Among the records below, find the line that has "Ir(111) on top"; from there, give the lines again exactly, and stop after the line that has "β-Mn-type Mo3Al2C(110) on".

Start of EXCERPTED DATA

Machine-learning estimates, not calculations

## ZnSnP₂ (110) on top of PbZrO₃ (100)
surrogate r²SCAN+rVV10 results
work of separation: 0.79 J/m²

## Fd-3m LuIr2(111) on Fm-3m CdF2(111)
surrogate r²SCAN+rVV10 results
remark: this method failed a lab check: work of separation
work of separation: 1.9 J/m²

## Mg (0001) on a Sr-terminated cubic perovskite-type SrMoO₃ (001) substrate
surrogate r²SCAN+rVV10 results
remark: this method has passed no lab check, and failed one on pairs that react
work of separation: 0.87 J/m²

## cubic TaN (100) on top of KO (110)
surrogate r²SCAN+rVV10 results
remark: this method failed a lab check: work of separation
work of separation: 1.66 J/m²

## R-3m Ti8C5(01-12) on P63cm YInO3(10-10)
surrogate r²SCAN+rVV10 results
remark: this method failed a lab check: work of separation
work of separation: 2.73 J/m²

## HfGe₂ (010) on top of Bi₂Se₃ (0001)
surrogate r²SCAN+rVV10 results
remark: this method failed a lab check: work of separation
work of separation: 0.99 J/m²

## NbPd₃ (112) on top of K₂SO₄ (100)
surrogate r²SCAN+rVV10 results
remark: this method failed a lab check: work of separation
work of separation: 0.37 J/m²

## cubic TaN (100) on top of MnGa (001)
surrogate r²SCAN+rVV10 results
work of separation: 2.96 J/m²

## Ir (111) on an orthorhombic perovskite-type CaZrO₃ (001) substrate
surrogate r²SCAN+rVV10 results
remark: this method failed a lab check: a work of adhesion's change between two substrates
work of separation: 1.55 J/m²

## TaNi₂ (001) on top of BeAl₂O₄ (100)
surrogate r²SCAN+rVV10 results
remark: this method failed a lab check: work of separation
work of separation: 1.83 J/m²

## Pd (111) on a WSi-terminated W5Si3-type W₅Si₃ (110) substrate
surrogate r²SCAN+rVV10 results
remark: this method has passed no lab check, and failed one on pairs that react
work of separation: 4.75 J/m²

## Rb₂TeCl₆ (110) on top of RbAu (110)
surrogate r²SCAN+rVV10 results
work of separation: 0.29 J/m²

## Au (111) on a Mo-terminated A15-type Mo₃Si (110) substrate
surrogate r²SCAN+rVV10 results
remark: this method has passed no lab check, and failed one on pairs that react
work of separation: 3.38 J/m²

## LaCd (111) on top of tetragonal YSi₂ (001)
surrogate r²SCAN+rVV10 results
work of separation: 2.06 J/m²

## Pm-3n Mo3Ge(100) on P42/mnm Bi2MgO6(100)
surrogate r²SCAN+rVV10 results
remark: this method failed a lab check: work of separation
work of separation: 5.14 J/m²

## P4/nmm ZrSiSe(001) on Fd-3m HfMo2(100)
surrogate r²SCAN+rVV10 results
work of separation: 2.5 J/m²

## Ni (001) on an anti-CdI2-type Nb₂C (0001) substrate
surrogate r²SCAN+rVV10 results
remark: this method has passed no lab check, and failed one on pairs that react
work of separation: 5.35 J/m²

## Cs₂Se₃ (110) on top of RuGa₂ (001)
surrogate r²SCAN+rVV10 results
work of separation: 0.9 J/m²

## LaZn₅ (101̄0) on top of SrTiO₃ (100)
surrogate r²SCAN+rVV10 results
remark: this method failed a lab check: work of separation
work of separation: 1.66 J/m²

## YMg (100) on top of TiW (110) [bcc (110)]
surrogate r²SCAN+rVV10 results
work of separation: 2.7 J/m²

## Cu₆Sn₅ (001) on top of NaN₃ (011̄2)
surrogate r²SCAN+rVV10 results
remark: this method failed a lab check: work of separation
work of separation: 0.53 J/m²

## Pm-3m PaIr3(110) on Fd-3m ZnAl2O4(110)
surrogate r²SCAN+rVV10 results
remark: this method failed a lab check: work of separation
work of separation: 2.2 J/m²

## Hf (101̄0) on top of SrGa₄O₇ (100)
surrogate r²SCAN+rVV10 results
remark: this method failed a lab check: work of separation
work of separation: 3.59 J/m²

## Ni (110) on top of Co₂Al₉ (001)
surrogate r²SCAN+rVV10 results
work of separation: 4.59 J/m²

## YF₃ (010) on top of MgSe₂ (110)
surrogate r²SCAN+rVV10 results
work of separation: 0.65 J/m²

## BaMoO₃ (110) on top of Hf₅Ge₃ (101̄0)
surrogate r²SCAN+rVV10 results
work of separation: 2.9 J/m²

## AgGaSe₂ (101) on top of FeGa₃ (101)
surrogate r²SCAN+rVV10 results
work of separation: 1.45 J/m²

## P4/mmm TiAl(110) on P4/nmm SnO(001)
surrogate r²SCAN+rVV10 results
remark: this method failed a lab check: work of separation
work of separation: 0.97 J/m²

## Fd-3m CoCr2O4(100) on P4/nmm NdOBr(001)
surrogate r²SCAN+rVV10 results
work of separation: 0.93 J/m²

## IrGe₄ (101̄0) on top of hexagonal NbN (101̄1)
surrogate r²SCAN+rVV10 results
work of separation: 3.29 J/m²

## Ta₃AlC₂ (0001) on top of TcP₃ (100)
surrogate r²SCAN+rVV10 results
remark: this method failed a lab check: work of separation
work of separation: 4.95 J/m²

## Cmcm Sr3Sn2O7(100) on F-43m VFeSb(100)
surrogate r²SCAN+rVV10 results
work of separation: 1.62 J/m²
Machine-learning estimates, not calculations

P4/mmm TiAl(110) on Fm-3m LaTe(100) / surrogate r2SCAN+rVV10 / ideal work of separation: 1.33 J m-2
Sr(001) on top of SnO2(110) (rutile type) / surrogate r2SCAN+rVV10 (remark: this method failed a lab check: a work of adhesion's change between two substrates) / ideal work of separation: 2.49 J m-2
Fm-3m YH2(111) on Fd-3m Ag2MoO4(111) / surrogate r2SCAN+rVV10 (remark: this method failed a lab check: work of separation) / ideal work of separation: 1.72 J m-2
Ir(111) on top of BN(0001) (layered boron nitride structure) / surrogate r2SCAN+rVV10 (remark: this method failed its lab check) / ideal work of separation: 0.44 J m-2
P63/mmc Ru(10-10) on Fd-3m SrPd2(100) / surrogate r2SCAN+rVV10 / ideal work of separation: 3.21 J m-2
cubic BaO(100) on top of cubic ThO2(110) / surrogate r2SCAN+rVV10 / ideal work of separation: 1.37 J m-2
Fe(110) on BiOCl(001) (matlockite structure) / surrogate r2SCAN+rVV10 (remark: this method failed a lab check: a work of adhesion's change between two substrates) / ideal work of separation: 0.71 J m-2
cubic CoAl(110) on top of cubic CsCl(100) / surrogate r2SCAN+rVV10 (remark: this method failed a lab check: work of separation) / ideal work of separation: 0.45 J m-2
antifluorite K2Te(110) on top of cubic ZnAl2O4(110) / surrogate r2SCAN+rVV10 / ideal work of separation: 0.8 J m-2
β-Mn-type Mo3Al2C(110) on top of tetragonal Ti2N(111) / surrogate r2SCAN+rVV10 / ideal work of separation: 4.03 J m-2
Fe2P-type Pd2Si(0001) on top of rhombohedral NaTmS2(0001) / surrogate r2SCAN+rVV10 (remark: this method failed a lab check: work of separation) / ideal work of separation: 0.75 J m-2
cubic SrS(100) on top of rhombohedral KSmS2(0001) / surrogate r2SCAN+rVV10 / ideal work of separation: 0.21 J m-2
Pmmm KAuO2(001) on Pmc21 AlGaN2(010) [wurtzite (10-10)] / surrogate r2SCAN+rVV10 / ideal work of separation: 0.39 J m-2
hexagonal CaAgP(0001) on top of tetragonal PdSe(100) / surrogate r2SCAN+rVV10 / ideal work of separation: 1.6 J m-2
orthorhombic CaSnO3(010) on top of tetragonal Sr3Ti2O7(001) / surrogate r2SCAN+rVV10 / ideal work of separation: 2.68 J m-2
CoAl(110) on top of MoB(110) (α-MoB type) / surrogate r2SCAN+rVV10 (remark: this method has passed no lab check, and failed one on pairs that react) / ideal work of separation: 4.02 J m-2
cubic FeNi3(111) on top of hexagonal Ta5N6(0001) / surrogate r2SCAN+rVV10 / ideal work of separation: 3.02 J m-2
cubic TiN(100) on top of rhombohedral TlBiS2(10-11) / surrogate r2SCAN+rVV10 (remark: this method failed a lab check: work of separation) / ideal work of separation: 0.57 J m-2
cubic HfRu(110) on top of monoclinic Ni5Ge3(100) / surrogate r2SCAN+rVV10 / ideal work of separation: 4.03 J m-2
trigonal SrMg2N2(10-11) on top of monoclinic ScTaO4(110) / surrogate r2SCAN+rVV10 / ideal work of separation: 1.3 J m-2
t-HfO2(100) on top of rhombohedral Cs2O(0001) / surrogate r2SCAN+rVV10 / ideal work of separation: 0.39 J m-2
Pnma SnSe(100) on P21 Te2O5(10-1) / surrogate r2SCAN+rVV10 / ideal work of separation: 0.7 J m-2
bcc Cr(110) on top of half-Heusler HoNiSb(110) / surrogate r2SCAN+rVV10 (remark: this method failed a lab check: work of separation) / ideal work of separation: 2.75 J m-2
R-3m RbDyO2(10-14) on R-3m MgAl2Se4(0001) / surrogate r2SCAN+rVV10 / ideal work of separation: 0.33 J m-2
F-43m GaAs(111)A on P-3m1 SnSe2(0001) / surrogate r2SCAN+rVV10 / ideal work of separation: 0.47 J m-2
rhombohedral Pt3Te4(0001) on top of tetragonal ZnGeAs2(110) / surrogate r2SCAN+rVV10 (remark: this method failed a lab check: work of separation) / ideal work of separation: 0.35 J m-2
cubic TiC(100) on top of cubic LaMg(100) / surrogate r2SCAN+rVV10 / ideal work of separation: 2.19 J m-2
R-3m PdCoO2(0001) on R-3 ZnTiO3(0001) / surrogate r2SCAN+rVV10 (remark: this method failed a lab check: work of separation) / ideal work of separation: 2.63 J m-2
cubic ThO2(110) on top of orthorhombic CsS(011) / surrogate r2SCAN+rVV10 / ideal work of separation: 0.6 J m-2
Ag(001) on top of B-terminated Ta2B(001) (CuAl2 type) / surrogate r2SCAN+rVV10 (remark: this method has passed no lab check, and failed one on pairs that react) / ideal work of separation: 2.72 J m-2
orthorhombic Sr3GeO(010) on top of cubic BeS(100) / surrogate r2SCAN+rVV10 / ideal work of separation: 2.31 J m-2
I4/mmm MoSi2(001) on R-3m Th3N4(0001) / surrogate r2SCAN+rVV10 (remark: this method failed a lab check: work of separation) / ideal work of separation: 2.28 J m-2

End of EXCERPTED DATA

• _RESPONSE_
Ir(111) on top of BN(0001) (layered boron nitride structure) / surrogate r2SCAN+rVV10 (remark: this method failed its lab check) / ideal work of separation: 0.44 J m-2
P63/mmc Ru(10-10) on Fd-3m SrPd2(100) / surrogate r2SCAN+rVV10 / ideal work of separation: 3.21 J m-2
cubic BaO(100) on top of cubic ThO2(110) / surrogate r2SCAN+rVV10 / ideal work of separation: 1.37 J m-2
Fe(110) on BiOCl(001) (matlockite structure) / surrogate r2SCAN+rVV10 (remark: this method failed a lab check: a work of adhesion's change between two substrates) / ideal work of separation: 0.71 J m-2
cubic CoAl(110) on top of cubic CsCl(100) / surrogate r2SCAN+rVV10 (remark: this method failed a lab check: work of separation) / ideal work of separation: 0.45 J m-2
antifluorite K2Te(110) on top of cubic ZnAl2O4(110) / surrogate r2SCAN+rVV10 / ideal work of separation: 0.8 J m-2
β-Mn-type Mo3Al2C(110) on top of tetragonal Ti2N(111) / surrogate r2SCAN+rVV10 / ideal work of separation: 4.03 J m-2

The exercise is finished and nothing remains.